> To do
Show, in full, each line of the data that contains "NbAs".

> Material to process
Relaxed structures: P4/mmm BaNb7O9(001) on I41md NbAs(001)

5 cells of BaNb7O9(001) on 8 of NbAs(001), with [2-10] along [1-10]; the film is strained by +4.2% and +4.2% in the plane and −2.4% along its normal. The learned potential PET-MAD placed the film on the substrate, for up to three pairs of terminations. DFT then relaxed up to 6 Å on each side of the interface, with the rest of the substrate held and the rest of the film rigid, and the same atoms of each slab alone.

The interface (32 As, 5 Ba, 67 Nb and 45 O atoms), relaxed in r2SCAN+rVV10:
149
Lattice="6.9071 6.9071 0 -6.9071 6.9071 0 0 0 35.84" pbc="T T F"
As -1.729 5.173 6.967
As 1.724 5.173 6.967
As -5.183 8.627 6.967
As -1.729 8.627 6.967
As 1.724 8.627 6.967
As 5.178 8.627 6.967
As -1.729 12.08 6.967
As 1.724 12.08 6.967
Nb 0 3.447 7.891
Nb -3.453 6.901 7.891
Nb 0 6.901 7.891
Nb 3.454 6.901 7.891
Nb -3.453 10.354 7.891
Nb 0 10.354 7.891
Nb 3.454 10.354 7.891
Nb 0 13.808 7.891
As 0.001 1.72 9.89
As -3.453 5.173 9.89
As 0.001 5.173 9.89
As 3.454 5.173 9.89
As -3.453 8.627 9.89
As 0.001 8.627 9.89
As 3.454 8.627 9.89
As 0.001 12.08 9.89
Nb -1.725 3.448 10.863
Nb 1.728 3.448 10.863
Nb -5.179 6.902 10.863
Nb -1.725 6.902 10.863
Nb 1.728 6.902 10.863
Nb 5.182 6.902 10.863
Nb -1.725 10.355 10.863
Nb 1.728 10.355 10.863
As 0.011 3.466 12.823
As -3.449 6.901 12.824
As -0.003 6.901 12.824
As 3.459 6.902 12.824
As 6.904 6.903 12.823
As 3.445 10.337 12.822
As -3.455 10.357 12.827
As 0.004 10.353 12.827
Nb -1.717 1.736 13.778
Nb 1.722 1.726 13.776
Nb -1.734 5.16 13.777
Nb 1.734 5.198 13.805
Nb -1.723 8.639 13.802
Nb 1.723 8.605 13.804
Nb -1.728 12.071 13.802
Nb 1.734 12.078 13.776
As -5.186 6.903 15.747
As -1.659 6.913 15.746
As 5.117 6.89 15.747
As 1.775 10.312 15.749
As -1.725 3.45 15.789
As 1.68 3.491 15.752
As 1.731 6.901 15.798
As -1.725 10.355 15.793
Nb -0.056 1.644 16.592
Nb -3.402 5.256 16.58
Nb -3.525 8.666 16.586
Nb 0.073 12.04 16.59
Nb 0.066 5.136 16.742
Nb 3.394 8.67 16.737
Nb 3.502 5.229 16.756
Nb -0.042 8.573 16.751
Nb 1.729 6.915 18.587
O -0.356 0.803 18.742
O -3.095 6.119 18.741
O -4.381 9.013 18.743
O 0.923 11.725 18.74
O 0.837 4.893 18.789
O 3.739 6.015 18.758
O -0.284 7.816 18.76
O 2.628 8.934 18.788
Nb 0.306 2.839 18.916
O -1.72 3.457 18.945
Nb -3.732 4.077 18.912
Nb -2.344 8.335 18.901
O -1.728 10.372 18.935
Nb -1.103 12.418 18.901
Nb -0.344 0.705 20.798
Nb -3.106 6.215 20.793
Nb -4.474 8.99 20.796
Nb 1.03 11.745 20.791
Nb -1.721 3.462 20.91
O 3.087 4.159 20.896
Nb 1.023 4.88 20.855
O -1.029 5.562 20.904
Nb 3.761 6.214 20.855
O -5.176 6.915 20.851
Nb -0.297 7.616 20.854
O 4.491 8.27 20.904
Nb 2.434 8.947 20.853
O 0.374 9.673 20.894
Nb -1.724 10.37 20.897
O -0.335 0.702 22.916
Nb 0.375 2.761 22.922
Nb -3.82 4.167 22.918
O 1.035 4.853 22.933
O -3.107 6.225 22.915
O 3.793 6.215 22.929
Nb 1.731 6.917 22.919
O -0.333 7.613 22.928
Nb -2.431 8.274 22.918
O -4.484 8.984 22.916
O 2.428 8.981 22.931
O 1.037 11.75 22.913
Nb -1.015 12.464 22.918
O -1.724 3.459 22.975
O -1.721 10.37 22.97
Nb -0.344 0.694 25.022
Nb -1.719 3.465 25.023
O 3.113 4.155 24.995
Nb 1.037 4.839 25.022
O -1.031 5.537 24.995
Nb -3.107 6.22 25.022
Nb 3.807 6.228 25.023
O -5.176 6.918 24.995
Nb -0.338 7.61 25.023
O 4.494 8.3 24.995
Nb -4.482 8.991 25.023
Nb 2.418 8.983 25.022
O 0.35 9.681 24.995
Nb -1.726 10.364 25.022
Nb 1.044 11.754 25.023
Nb 0.349 2.776 26.976
Nb -3.795 4.157 26.976
Nb 1.73 6.92 26.976
Nb -2.414 8.301 26.976
Nb -1.032 12.446 26.976
O -0.342 0.701 27.108
O -1.724 3.465 27.107
O 1.039 4.845 27.108
O -3.105 6.227 27.108
O 3.801 6.228 27.107
O -0.343 7.61 27.107
O -4.487 8.991 27.107
O 2.421 8.989 27.108
O -1.724 10.371 27.108
O 1.038 11.754 27.107
Ba 3.108 4.158 28.765
Ba -1.036 5.539 28.765
Ba -5.18 6.921 28.765
Ba 4.49 8.302 28.765
Ba 0.345 9.684 28.765
O 0.346 2.773 28.952
O -3.798 4.154 28.952
O 1.728 6.917 28.952
O -2.417 8.299 28.952
O -1.035 12.443 28.952

The strained slab of P4/mmm BaNb7O9(001) alone (5 Ba, 35 Nb and 45 O atoms), relaxed in r2SCAN+rVV10:
85
Lattice="6.9071 6.9071 0 -6.9071 6.9071 0 0 0 24" pbc="T T F"
O -0.343 0.701 6.957
O -1.726 3.467 6.958
O 1.041 4.843 6.956
O -3.107 6.226 6.958
O 3.802 6.229 6.956
O -0.345 7.615 6.958
O -4.487 8.995 6.957
O 2.418 8.987 6.956
O -1.727 10.367 6.956
O 1.036 11.757 6.956
Nb 0.352 2.777 7.076
Nb -3.789 4.164 7.071
Nb 1.734 6.922 7.072
Nb -2.41 8.311 7.074
Nb -1.03 12.457 7.075
Nb -0.344 0.701 8.947
Nb -1.73 3.47 8.946
Nb 1.041 4.853 8.944
Nb -3.108 6.222 8.945
Nb 3.798 6.231 8.945
Nb -0.341 7.61 8.945
Nb -4.484 8.993 8.945
Nb 2.419 8.993 8.944
Nb -1.725 10.368 8.945
Nb 1.045 11.756 8.944
O 3.111 4.158 9.053
O -1.032 5.539 9.062
O -5.177 6.92 9.06
O 4.492 8.302 9.058
O 0.348 9.685 9.054
O -0.34 0.706 11.077
Nb 0.351 2.777 11.107
O -1.723 3.467 11.077
Nb -3.795 4.162 11.1
O 1.038 4.85 11.077
O -3.104 6.235 11.078
O 3.8 6.23 11.077
Nb 1.728 6.922 11.101
O -0.344 7.61 11.078
Nb -2.413 8.307 11.104
O -4.487 8.992 11.079
O 2.422 8.996 11.077
O -1.722 10.379 11.078
O 1.038 11.755 11.077
Nb -1.033 12.448 11.105
O 3.111 4.162 13.126
O -1.033 5.543 13.126
O -5.177 6.925 13.126
O 4.493 8.306 13.126
O 0.349 9.687 13.126
Nb -0.346 0.701 13.152
Nb -1.721 3.472 13.153
Nb 1.036 4.845 13.152
Nb -3.108 6.227 13.152
Nb 3.805 6.235 13.153
Nb -0.339 7.616 13.153
Nb -4.483 8.997 13.153
Nb 2.417 8.989 13.152
Nb -1.727 10.371 13.152
Nb 1.042 11.76 13.153
Nb 0.348 2.782 15.106
Nb -3.797 4.164 15.106
Nb 1.729 6.926 15.106
Nb -2.415 8.308 15.106
Nb -1.034 12.452 15.106
O -0.344 0.707 15.238
O -1.726 3.472 15.237
O 1.038 4.852 15.238
O -3.107 6.233 15.238
O 3.8 6.235 15.237
O -0.344 7.616 15.237
O -4.489 8.997 15.237
O 2.419 8.996 15.238
O -1.725 10.377 15.238
O 1.037 11.76 15.237
Ba 3.107 4.164 16.895
Ba -1.037 5.546 16.895
Ba -5.182 6.927 16.895
Ba 4.488 8.309 16.895
Ba 0.344 9.69 16.895
O 0.345 2.779 17.082
O -3.799 4.161 17.082
O 1.726 6.924 17.082
O -2.418 8.305 17.082
O -1.037 12.449 17.082

The interface (32 As, 5 Ba, 67 Nb and 45 O atoms), relaxed in r2SCAN+rVV10:
149
Lattice="6.9071 6.9071 0 -6.9071 6.9071 0 0 0 35.84" pbc="T T F"
As -1.729 5.173 6.875
As 1.724 5.173 6.875
As -5.183 8.627 6.875
As -1.729 8.627 6.875
As 1.724 8.627 6.875
As 5.178 8.627 6.875
As -1.729 12.08 6.875
As 1.724 12.08 6.875
Nb 0 3.447 7.799
Nb -3.453 6.901 7.799
Nb 0 6.901 7.799
Nb 3.454 6.901 7.799
Nb -3.453 10.354 7.799
Nb 0 10.354 7.799
Nb 3.454 10.354 7.799
Nb 0 13.808 7.799
As 0.001 1.72 9.798
As -3.453 5.173 9.798
As 0.001 5.173 9.798
As 3.454 5.173 9.798
As -3.453 8.627 9.798
As 0.001 8.627 9.798
As 3.454 8.627 9.798
As 0.001 12.08 9.798
Nb -1.725 3.448 10.771
Nb 1.728 3.448 10.771
Nb -5.179 6.902 10.771
Nb -1.725 6.902 10.771
Nb 1.728 6.902 10.771
Nb 5.182 6.902 10.771
Nb -1.725 10.355 10.771
Nb 1.728 10.355 10.771
As 0.098 3.369 12.726
As 3.367 7.013 12.749
As 3.477 10.316 12.675
As -0.003 13.804 12.677
As -3.394 6.961 12.784
As 0.026 7.004 12.802
As -3.506 10.259 12.79
As -0.059 10.285 12.781
Nb -1.615 5.129 13.411
Nb 5.033 5.208 13.405
Nb 1.761 12.052 13.539
Nb -1.682 1.722 13.74
Nb 1.73 5.207 13.75
Nb 1.767 8.749 13.834
Nb -5.237 8.514 13.861
Nb -1.758 8.639 13.994
Nb -0.232 11.197 15.346
Nb -3.186 6.002 15.371
As 5.194 6.62 15.612
As -1.759 3.78 15.666
As 1.712 3.52 15.815
As -5.728 6.545 15.816
As 1.751 6.993 15.816
As 2.33 10.536 15.807
Nb -0.208 1.797 16.082
As -1.423 7.412 16.416
As -2.183 9.987 16.362
Nb -0.036 5.311 16.799
Nb -4.066 8.229 16.841
Nb 3.84 8.494 16.773
Nb 3.38 5.218 16.859
Nb 0.465 9.1 16.885
O 4.401 8.741 18.609
O -0.4 5.475 18.725
O -4.409 7.686 18.718
O 3.57 4.894 18.774
O 0.62 9.747 18.757
Ba -3.312 4.57 18.952
Ba -0.598 12.803 18.964
Ba 0.899 3.116 19.214
Ba 2.068 7.241 19.291
Ba -1.928 8.709 19.412
O 0.081 1.05 20.715
O 1.499 12.138 20.697
O -1.32 3.798 20.755
O 1.493 5.18 20.816
O -2.649 6.536 20.76
O 4.27 6.638 20.779
O 0.096 7.933 20.826
O -4.025 9.42 20.819
O 2.844 9.404 20.778
O -1.253 10.837 20.77
Nb 3.587 4.613 20.931
Nb -0.582 5.803 20.901
Nb -4.703 7.307 20.857
Nb 4.862 8.69 20.871
Nb 0.799 10.063 20.886
Nb 0.12 1.07 22.806
O 0.787 3.135 22.844
Nb -1.284 3.822 22.833
Nb -2.692 6.6 22.83
Nb 4.25 6.621 22.842
O 2.176 7.293 22.848
O -1.967 8.675 22.822
Nb -4.052 9.315 22.849
Nb 2.876 9.375 22.839
Nb -1.244 10.76 22.837
Nb 1.486 12.146 22.815
O -3.356 4.531 22.866
Nb 1.46 5.221 22.857
Nb 0.11 7.985 22.852
O -0.577 12.829 22.854
O 0.1 1.072 24.909
O -1.28 3.841 24.909
Nb 3.561 4.532 24.88
O 1.482 5.216 24.909
Nb -0.583 5.913 24.88
O -2.663 6.598 24.909
O 4.246 6.604 24.909
Nb -4.727 7.295 24.88
O 0.101 7.986 24.909
Nb 4.943 8.676 24.88
O -4.043 9.367 24.909
O 2.863 9.361 24.909
Nb 0.798 10.058 24.88
O -1.281 10.742 24.909
O 1.483 12.13 24.909
O 0.794 3.148 26.941
O -3.35 4.529 26.941
O 2.176 7.292 26.941
O -1.969 8.674 26.941
O -0.587 12.818 26.941
Nb 0.1 1.078 27.058
Nb -1.279 3.825 27.059
Nb 1.481 5.223 27.058
Nb -2.663 6.604 27.058
Nb 4.246 6.588 27.059
Nb 0.102 7.97 27.059
Nb -4.042 9.351 27.059
Nb 2.863 9.367 27.058
Nb -1.282 10.748 27.058
Nb 1.484 12.114 27.059
Nb 3.57 4.54 28.931
Nb -0.574 5.921 28.931
Nb -4.719 7.302 28.931
Nb 4.951 8.684 28.931
Nb 0.807 10.065 28.931
O 0.095 1.078 29.058
O -1.284 3.832 29.058
O 1.476 5.222 29.058
O -2.668 6.604 29.058
O 4.242 6.595 29.058
O 0.098 7.976 29.058
O -4.046 9.358 29.058
O 2.858 9.366 29.058
O -1.286 10.748 29.058
O 1.479 12.12 29.058

The strained slab of P4/mmm BaNb7O9(001) alone (5 Ba, 35 Nb and 45 O atoms), relaxed in r2SCAN+rVV10:
85
Lattice="6.9071 6.9071 0 -6.9071 6.9071 0 0 0 24" pbc="T T F"
O 3.577 4.497 6.883
O -0.558 5.882 6.884
O -4.72 7.254 6.883
O 4.963 8.653 6.883
O 0.808 10.027 6.884
Ba 0.796 3.15 7.107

> Written reply
Relaxed structures: P4/mmm BaNb7O9(001) on I41md NbAs(001)
5 cells of BaNb7O9(001) on 8 of NbAs(001), with [2-10] along [1-10]; the film is strained by +4.2% and +4.2% in the plane and −2.4% along its normal. The learned potential PET-MAD placed the film on the substrate, for up to three pairs of terminations. DFT then relaxed up to 6 Å on each side of the interface, with the rest of the substrate held and the rest of the film rigid, and the same atoms of each slab alone.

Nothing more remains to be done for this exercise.